• **Work to be completed**:
Look through the data below and extract, unchanged, the lines from the one that contains "average volume per atom: 12.6 Å^3/atom" to the one that contains "bare α-Al2O3(0001), C", both included.

• **Given entries**:
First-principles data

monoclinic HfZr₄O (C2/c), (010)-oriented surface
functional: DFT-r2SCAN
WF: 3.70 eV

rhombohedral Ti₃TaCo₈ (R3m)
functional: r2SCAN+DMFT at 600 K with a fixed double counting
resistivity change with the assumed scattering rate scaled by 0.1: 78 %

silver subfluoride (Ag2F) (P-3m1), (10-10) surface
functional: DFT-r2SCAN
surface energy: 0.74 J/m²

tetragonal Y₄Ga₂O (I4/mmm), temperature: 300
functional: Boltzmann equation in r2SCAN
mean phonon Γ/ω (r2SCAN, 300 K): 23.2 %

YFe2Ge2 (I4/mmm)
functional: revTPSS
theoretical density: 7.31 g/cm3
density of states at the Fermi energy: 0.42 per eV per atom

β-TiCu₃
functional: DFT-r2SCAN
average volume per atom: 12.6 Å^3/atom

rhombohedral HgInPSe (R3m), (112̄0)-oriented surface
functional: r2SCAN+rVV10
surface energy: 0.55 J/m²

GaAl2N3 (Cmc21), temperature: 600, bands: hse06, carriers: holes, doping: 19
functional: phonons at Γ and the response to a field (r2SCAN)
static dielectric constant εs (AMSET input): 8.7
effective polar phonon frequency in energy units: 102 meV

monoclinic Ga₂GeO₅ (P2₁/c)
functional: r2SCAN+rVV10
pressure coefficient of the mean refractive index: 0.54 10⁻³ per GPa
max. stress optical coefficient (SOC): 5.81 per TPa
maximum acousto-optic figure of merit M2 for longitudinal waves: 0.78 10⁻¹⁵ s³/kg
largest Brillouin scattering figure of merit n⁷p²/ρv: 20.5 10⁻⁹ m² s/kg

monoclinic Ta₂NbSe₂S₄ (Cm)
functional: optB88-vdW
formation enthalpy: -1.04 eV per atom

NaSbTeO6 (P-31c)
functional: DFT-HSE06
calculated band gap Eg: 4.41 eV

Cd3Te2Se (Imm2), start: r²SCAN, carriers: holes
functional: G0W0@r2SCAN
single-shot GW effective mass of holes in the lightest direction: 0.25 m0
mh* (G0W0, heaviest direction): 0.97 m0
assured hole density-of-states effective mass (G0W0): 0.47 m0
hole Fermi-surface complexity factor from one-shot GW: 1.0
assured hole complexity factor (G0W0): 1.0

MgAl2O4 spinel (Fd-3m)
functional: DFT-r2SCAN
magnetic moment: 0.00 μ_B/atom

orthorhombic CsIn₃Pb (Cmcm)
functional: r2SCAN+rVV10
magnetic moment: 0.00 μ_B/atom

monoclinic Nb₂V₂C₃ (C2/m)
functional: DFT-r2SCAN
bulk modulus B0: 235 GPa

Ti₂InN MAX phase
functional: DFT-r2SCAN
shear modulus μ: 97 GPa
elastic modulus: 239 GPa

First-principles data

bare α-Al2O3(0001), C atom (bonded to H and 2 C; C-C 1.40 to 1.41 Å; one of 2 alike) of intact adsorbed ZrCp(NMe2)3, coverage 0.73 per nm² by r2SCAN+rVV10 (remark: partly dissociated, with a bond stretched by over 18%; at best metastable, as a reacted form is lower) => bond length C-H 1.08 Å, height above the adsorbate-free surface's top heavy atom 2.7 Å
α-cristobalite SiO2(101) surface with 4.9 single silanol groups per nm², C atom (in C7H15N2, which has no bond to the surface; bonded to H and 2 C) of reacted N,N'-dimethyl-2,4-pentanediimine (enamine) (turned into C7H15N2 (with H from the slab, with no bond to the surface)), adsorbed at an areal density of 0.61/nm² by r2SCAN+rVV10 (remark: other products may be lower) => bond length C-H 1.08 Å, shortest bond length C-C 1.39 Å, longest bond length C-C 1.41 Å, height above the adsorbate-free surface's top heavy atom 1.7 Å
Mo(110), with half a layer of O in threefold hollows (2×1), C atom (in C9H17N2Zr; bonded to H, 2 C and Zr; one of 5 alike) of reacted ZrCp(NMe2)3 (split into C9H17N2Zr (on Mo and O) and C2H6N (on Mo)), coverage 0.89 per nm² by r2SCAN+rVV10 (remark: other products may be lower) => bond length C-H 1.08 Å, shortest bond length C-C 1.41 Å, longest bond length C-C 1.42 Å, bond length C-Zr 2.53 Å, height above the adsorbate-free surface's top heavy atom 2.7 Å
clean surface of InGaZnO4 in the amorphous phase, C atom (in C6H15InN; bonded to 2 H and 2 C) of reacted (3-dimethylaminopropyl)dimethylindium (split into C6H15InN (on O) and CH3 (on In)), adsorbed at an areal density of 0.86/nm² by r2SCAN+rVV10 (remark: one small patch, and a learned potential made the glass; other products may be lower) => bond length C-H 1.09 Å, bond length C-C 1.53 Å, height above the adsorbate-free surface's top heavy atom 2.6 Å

• **Exercise result**:
average volume per atom: 12.6 Å^3/atom

rhombohedral HgInPSe (R3m), (112̄0)-oriented surface
functional: r2SCAN+rVV10
surface energy: 0.55 J/m²

GaAl2N3 (Cmc21), temperature: 600, bands: hse06, carriers: holes, doping: 19
functional: phonons at Γ and the response to a field (r2SCAN)
static dielectric constant εs (AMSET input): 8.7
effective polar phonon frequency in energy units: 102 meV

monoclinic Ga₂GeO₅ (P2₁/c)
functional: r2SCAN+rVV10
pressure coefficient of the mean refractive index: 0.54 10⁻³ per GPa
max. stress optical coefficient (SOC): 5.81 per TPa
maximum acousto-optic figure of merit M2 for longitudinal waves: 0.78 10⁻¹⁵ s³/kg
largest Brillouin scattering figure of merit n⁷p²/ρv: 20.5 10⁻⁹ m² s/kg

monoclinic Ta₂NbSe₂S₄ (Cm)
functional: optB88-vdW
formation enthalpy: -1.04 eV per atom

NaSbTeO6 (P-31c)
functional: DFT-HSE06
calculated band gap Eg: 4.41 eV

Cd3Te2Se (Imm2), start: r²SCAN, carriers: holes
functional: G0W0@r2SCAN
single-shot GW effective mass of holes in the lightest direction: 0.25 m0
mh* (G0W0, heaviest direction): 0.97 m0
assured hole density-of-states effective mass (G0W0): 0.47 m0
hole Fermi-surface complexity factor from one-shot GW: 1.0
assured hole complexity factor (G0W0): 1.0

MgAl2O4 spinel (Fd-3m)
functional: DFT-r2SCAN
magnetic moment: 0.00 μ_B/atom

orthorhombic CsIn₃Pb (Cmcm)
functional: r2SCAN+rVV10
magnetic moment: 0.00 μ_B/atom

monoclinic Nb₂V₂C₃ (C2/m)
functional: DFT-r2SCAN
bulk modulus B0: 235 GPa

Ti₂InN MAX phase
functional: DFT-r2SCAN
shear modulus μ: 97 GPa
elastic modulus: 239 GPa

First-principles data

bare α-Al2O3(0001), C atom (bonded to H and 2 C; C-C 1.40 to 1.41 Å; one of 2 alike) of intact adsorbed ZrCp(NMe2)3, coverage 0.73 per nm² by r2SCAN+rVV10 (remark: partly dissociated, with a bond stretched by over 18%; at best metastable, as a reacted form is lower) => bond length C-H 1.08 Å, height above the adsorbate-free surface's top heavy atom 2.7 Å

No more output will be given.